- WHAT NEEDS TO BE DONE
Beginning with the line that contains "adsorption energy using", return every line down to the last one in the material below, exactly and with no others.
[Opening MATERIALS PROVIDED section]
{"formula": "Cu3Tb7Te12", "sg": "P31m, No. 157", "case": "tellurium on the copper site (Te(Cu))", "xc": "ML-DD-RSH-CAM", "remark": "further charges may be stable; 4f levels left out", "(+/0) charge transition level above the VBM [eV]": 0.61}
{"formula": "(211) Zn2Cu4Sc surface", "sg": "P4_2/mnm, No. 136", "xc": "ML-RPBE", "CH3 adsorption energy using the revised PBE functional of Hammer, Hansen and Nørskov [eV]": 0.67}
{"formula": "Nb2TiSi2", "sg": "P4/mbm, No. 127", "case": "neutral niobium vacancy (V(Nb)), Nb-rich", "xc": "ML-r2SCAN", "defect formation enthalpy ΔHf [eV]": 3.69}
{"formula": "(210) Zn2Ir surface", "sg": "Cmce, No. 64", "xc": "ML-r2SCAN", "surface energy γ [J/m^2]": 1.48}
{"formula": "Cu3GaAl2O6", "sg": "P1", "xc": "ML-optB86b-vdW", "ΔHf [eV atom⁻¹]": -1.95}
{"formula": "Nb–Zr–Mg–O glass (15 at.% Nb, 10.7 at.% Zr, 7.7 at.% Mg and 66.6 at.% O)", "xc": "ML-r²SCAN with HSE06's shift", "remark": "a learned potential made the glass; this method failed a lab check", "predicted Tauc band gap [eV]": 4.40}
{"formula": "(01-11) YIn2 surface", "sg": "P-3m1, No. 164", "xc": "ML-r²SCAN+rVV10", "vacuum work function [eV]": 3.98}
{"formula": "(101) Lu10Li10O19 surface", "sg": "P2, No. 3", "case": "from the bulk band edges", "xc": "ML-r2SCAN", "IP [eV]": 2.86}
{"formula": "orthorhombic InGaN2(100) [wurtzite (11-20)]/orthorhombic Sr2SnS4(100) heterointerface", "xc": "ML-r²SCAN+rVV10 with HSE06 band edges", "valence band offset Ev(InGaN2) − Ev(Sr2SnS4) [eV]": 1.25}
{"formula": "Co(0001)/rock salt-type VN(001)", "xc": "ML-r²SCAN+rVV10", "remark": "this method failed a lab check", "reversible work per unit area to separate the interface into two free surfaces [J/m^2]": 2.43}
{"formula": "NaLi3Pa4O12", "sg": "Im-3", "xc": "ML-HSE06", "predicted Eg [eV]": 4.94}
{"formula": "In5Sc4ZrLa", "sg": "F-43m, No. 216", "xc": "ML-r2SCAN", "compression modulus [GPa]": 69}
[Closing MATERIALS PROVIDED section]
- SOLUTION TO THE PROBLEM
{"formula": "(211) Zn2Cu4Sc surface", "sg": "P4_2/mnm, No. 136", "xc": "ML-RPBE", "CH3 adsorption energy using the revised PBE functional of Hammer, Hansen and Nørskov [eV]": 0.67}
{"formula": "Nb2TiSi2", "sg": "P4/mbm, No. 127", "case": "neutral niobium vacancy (V(Nb)), Nb-rich", "xc": "ML-r2SCAN", "defect formation enthalpy ΔHf [eV]": 3.69}
{"formula": "(210) Zn2Ir surface", "sg": "Cmce, No. 64", "xc": "ML-r2SCAN", "surface energy γ [J/m^2]": 1.48}
{"formula": "Cu3GaAl2O6", "sg": "P1", "xc": "ML-optB86b-vdW", "ΔHf [eV atom⁻¹]": -1.95}
{"formula": "Nb–Zr–Mg–O glass (15 at.% Nb, 10.7 at.% Zr, 7.7 at.% Mg and 66.6 at.% O)", "xc": "ML-r²SCAN with HSE06's shift", "remark": "a learned potential made the glass; this method failed a lab check", "predicted Tauc band gap [eV]": 4.40}
{"formula": "(01-11) YIn2 surface", "sg": "P-3m1, No. 164", "xc": "ML-r²SCAN+rVV10", "vacuum work function [eV]": 3.98}
{"formula": "(101) Lu10Li10O19 surface", "sg": "P2, No. 3", "case": "from the bulk band edges", "xc": "ML-r2SCAN", "IP [eV]": 2.86}
{"formula": "orthorhombic InGaN2(100) [wurtzite (11-20)]/orthorhombic Sr2SnS4(100) heterointerface", "xc": "ML-r²SCAN+rVV10 with HSE06 band edges", "valence band offset Ev(InGaN2) − Ev(Sr2SnS4) [eV]": 1.25}
{"formula": "Co(0001)/rock salt-type VN(001)", "xc": "ML-r²SCAN+rVV10", "remark": "this method failed a lab check", "reversible work per unit area to separate the interface into two free surfaces [J/m^2]": 2.43}
{"formula": "NaLi3Pa4O12", "sg": "Im-3", "xc": "ML-HSE06", "predicted Eg [eV]": 4.94}
{"formula": "In5Sc4ZrLa", "sg": "F-43m, No. 216", "xc": "ML-r2SCAN", "compression modulus [GPa]": 69}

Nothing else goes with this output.